**Activity:** With the first line below as the start and the line containing "P 1.933 1.075 12.787" as the end, copy every line between them exactly, ends included.

**Provided information:**

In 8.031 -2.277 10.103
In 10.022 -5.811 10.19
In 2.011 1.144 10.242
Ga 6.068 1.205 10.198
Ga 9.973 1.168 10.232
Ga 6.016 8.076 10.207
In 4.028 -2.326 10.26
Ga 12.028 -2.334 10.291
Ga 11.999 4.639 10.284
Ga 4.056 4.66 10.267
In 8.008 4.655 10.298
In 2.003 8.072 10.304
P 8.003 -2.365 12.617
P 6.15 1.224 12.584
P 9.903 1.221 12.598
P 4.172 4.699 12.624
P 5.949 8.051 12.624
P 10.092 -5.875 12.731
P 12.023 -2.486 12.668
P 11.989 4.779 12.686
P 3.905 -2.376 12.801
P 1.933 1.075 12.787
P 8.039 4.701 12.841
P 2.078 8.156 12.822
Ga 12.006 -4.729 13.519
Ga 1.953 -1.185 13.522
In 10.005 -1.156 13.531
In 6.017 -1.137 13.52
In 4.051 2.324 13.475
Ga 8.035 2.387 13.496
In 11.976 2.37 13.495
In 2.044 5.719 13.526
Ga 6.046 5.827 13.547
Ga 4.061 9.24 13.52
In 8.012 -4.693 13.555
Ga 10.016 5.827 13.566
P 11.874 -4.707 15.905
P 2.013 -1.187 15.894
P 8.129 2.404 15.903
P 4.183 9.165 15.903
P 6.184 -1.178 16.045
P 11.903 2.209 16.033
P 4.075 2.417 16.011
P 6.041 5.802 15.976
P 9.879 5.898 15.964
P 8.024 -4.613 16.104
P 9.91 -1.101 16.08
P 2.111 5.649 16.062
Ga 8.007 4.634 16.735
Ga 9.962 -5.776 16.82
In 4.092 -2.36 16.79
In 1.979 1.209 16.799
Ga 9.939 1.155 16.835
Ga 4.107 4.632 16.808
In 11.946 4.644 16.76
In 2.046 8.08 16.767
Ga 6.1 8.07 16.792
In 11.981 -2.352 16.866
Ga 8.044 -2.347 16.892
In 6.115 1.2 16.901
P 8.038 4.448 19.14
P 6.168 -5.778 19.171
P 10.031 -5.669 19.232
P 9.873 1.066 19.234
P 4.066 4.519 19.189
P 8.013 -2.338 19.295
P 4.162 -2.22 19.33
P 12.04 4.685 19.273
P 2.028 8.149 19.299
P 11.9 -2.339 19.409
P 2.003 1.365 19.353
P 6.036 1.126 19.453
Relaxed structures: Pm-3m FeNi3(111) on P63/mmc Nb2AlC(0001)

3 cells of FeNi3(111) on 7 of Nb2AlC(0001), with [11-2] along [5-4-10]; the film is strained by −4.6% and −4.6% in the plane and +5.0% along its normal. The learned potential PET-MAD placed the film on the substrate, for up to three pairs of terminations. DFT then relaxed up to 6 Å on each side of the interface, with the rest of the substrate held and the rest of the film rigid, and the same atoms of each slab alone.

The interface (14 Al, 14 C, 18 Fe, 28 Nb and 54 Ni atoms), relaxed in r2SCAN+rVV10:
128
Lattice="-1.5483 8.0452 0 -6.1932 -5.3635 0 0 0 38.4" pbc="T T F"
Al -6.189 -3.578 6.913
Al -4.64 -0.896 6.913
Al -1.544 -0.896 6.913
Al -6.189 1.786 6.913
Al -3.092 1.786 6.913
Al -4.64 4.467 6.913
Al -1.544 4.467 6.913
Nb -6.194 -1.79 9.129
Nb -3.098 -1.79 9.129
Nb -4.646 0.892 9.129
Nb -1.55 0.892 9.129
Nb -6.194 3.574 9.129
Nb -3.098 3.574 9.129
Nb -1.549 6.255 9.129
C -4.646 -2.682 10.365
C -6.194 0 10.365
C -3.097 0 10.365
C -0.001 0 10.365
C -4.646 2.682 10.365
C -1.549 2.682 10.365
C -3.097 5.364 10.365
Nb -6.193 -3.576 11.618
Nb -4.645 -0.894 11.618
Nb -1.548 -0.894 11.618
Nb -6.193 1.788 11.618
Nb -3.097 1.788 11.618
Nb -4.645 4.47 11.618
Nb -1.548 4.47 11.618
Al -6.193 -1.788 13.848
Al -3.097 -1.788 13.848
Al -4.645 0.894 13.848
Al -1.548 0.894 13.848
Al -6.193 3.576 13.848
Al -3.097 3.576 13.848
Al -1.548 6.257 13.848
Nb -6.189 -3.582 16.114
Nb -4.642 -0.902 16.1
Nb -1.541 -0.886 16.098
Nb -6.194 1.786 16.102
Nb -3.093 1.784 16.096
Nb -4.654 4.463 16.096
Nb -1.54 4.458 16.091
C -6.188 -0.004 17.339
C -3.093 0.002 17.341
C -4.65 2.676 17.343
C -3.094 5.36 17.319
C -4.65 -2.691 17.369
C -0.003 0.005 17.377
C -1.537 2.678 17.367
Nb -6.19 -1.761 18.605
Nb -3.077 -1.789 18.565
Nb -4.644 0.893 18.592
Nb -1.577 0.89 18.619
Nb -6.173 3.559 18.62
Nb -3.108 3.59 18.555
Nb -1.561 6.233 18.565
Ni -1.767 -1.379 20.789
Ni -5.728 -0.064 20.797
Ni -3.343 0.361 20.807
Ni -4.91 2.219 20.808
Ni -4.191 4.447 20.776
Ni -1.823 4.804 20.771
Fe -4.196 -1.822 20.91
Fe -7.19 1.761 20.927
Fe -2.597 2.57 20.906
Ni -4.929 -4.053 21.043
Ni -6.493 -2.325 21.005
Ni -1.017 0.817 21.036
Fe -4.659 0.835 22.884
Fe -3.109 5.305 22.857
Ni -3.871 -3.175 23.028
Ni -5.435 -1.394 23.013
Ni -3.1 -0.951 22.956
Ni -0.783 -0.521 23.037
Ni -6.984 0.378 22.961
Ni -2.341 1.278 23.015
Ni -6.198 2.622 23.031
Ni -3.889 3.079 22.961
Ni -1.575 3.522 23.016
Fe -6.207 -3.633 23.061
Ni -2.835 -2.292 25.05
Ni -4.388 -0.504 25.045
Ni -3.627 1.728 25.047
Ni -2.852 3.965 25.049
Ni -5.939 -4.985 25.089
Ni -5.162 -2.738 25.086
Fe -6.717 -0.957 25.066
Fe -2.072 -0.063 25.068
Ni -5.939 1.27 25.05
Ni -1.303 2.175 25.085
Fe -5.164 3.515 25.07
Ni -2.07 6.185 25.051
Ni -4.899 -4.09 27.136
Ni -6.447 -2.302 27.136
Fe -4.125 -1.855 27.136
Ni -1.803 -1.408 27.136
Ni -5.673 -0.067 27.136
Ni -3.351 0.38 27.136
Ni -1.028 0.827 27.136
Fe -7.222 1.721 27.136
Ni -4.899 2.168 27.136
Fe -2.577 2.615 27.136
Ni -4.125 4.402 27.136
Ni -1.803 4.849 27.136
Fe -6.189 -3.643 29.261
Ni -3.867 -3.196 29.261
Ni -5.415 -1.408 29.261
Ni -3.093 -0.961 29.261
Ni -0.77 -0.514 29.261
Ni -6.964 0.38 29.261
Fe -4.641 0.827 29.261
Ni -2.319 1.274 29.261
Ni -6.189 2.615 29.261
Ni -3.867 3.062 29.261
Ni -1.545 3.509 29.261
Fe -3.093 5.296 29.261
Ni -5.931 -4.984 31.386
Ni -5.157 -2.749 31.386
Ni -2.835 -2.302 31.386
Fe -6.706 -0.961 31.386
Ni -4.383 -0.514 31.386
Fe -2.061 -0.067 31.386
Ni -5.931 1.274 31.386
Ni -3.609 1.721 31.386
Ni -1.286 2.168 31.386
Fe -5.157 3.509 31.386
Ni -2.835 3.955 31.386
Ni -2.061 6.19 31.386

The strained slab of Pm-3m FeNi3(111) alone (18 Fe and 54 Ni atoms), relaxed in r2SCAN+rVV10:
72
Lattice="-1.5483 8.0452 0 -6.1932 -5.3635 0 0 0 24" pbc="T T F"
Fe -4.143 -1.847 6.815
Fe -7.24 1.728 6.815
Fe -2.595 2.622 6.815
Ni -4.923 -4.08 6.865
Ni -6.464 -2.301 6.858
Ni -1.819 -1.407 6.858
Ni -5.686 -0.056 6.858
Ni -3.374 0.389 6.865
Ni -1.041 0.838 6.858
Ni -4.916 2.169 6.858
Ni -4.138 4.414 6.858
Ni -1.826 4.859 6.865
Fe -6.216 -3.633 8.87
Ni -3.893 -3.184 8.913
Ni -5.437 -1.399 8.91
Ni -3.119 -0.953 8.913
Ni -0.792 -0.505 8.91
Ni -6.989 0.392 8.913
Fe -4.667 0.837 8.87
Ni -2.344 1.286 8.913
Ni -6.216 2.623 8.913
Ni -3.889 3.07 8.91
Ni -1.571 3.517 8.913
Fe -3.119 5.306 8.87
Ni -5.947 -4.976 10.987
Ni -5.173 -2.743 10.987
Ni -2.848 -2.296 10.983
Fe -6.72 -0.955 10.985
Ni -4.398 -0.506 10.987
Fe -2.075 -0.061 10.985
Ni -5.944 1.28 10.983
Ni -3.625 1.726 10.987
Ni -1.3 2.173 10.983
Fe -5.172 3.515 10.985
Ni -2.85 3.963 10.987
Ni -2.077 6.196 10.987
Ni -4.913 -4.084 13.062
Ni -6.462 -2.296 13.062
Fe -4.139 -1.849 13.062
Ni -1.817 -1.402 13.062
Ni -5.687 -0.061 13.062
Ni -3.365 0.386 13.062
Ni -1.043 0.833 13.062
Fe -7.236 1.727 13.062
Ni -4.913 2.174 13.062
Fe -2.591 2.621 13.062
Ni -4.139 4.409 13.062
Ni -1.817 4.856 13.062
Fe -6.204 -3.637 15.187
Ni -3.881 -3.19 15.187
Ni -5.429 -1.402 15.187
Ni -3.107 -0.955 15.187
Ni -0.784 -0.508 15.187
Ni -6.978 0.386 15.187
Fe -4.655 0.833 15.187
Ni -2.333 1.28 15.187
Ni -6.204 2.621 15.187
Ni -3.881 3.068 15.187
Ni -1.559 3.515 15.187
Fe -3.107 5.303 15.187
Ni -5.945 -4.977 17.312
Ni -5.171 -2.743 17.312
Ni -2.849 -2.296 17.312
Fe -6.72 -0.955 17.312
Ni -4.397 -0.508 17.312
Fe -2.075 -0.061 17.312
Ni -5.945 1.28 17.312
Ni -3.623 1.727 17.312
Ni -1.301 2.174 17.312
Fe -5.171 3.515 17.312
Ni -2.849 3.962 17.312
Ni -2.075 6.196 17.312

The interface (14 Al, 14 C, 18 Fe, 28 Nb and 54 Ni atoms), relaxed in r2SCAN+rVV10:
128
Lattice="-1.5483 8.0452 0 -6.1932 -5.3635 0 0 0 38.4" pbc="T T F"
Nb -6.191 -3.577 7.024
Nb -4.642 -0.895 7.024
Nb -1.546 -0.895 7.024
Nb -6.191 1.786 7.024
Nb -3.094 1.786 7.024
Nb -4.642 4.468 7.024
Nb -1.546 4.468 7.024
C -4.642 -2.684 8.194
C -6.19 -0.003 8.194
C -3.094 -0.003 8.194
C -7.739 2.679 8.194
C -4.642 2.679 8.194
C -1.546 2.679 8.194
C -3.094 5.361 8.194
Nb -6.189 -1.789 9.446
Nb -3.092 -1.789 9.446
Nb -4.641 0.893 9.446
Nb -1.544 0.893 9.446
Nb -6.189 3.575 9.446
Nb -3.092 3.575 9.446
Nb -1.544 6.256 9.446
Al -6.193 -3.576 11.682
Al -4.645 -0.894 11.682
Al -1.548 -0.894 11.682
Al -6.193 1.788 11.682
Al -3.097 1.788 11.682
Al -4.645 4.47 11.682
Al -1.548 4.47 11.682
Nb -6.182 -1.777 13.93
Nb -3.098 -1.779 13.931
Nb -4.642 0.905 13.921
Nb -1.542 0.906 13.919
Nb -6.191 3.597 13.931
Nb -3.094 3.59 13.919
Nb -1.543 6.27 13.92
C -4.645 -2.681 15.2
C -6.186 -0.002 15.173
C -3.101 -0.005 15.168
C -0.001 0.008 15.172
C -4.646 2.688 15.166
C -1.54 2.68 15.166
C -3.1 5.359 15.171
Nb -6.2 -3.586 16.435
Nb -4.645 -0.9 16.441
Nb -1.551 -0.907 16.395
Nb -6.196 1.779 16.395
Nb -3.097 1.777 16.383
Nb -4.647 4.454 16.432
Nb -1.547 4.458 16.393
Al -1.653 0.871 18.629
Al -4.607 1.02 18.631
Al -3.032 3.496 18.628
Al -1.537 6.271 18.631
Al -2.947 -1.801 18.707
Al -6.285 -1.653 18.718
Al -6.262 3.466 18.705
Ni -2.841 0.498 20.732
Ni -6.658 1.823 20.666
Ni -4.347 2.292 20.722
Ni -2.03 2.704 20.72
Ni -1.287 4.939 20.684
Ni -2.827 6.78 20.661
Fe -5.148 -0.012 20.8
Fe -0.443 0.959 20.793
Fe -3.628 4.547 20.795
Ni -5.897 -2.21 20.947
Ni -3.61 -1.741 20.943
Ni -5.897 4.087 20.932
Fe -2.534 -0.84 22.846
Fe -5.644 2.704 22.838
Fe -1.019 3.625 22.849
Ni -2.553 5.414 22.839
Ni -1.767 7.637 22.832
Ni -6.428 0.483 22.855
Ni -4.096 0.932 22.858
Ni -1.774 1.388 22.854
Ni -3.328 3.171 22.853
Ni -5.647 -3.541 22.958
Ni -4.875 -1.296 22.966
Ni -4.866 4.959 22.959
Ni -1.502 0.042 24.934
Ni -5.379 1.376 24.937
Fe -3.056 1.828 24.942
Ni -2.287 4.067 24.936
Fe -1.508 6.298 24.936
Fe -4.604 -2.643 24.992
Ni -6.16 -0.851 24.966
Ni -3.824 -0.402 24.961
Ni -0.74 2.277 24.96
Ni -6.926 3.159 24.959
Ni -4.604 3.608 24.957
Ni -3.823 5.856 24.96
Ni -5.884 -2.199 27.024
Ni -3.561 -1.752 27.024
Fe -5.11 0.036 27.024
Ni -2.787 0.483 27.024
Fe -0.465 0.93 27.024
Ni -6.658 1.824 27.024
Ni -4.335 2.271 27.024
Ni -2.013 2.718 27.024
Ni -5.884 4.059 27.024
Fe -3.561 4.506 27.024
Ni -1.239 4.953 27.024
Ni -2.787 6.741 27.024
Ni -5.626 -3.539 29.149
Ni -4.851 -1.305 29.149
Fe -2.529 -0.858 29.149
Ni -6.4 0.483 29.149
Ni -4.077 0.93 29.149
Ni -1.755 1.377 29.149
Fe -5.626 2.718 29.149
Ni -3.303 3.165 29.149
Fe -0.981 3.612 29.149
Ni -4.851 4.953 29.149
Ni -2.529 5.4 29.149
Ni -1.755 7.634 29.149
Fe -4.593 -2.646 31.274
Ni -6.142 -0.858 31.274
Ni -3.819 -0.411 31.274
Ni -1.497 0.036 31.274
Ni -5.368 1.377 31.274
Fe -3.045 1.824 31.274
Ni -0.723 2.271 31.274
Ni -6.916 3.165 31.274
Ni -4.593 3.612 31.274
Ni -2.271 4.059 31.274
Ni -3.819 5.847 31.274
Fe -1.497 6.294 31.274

**Solution to this exercise:**
In 8.031 -2.277 10.103
In 10.022 -5.811 10.19
In 2.011 1.144 10.242
Ga 6.068 1.205 10.198
Ga 9.973 1.168 10.232
Ga 6.016 8.076 10.207
In 4.028 -2.326 10.26
Ga 12.028 -2.334 10.291
Ga 11.999 4.639 10.284
Ga 4.056 4.66 10.267
In 8.008 4.655 10.298
In 2.003 8.072 10.304
P 8.003 -2.365 12.617
P 6.15 1.224 12.584
P 9.903 1.221 12.598
P 4.172 4.699 12.624
P 5.949 8.051 12.624
P 10.092 -5.875 12.731
P 12.023 -2.486 12.668
P 11.989 4.779 12.686
P 3.905 -2.376 12.801
P 1.933 1.075 12.787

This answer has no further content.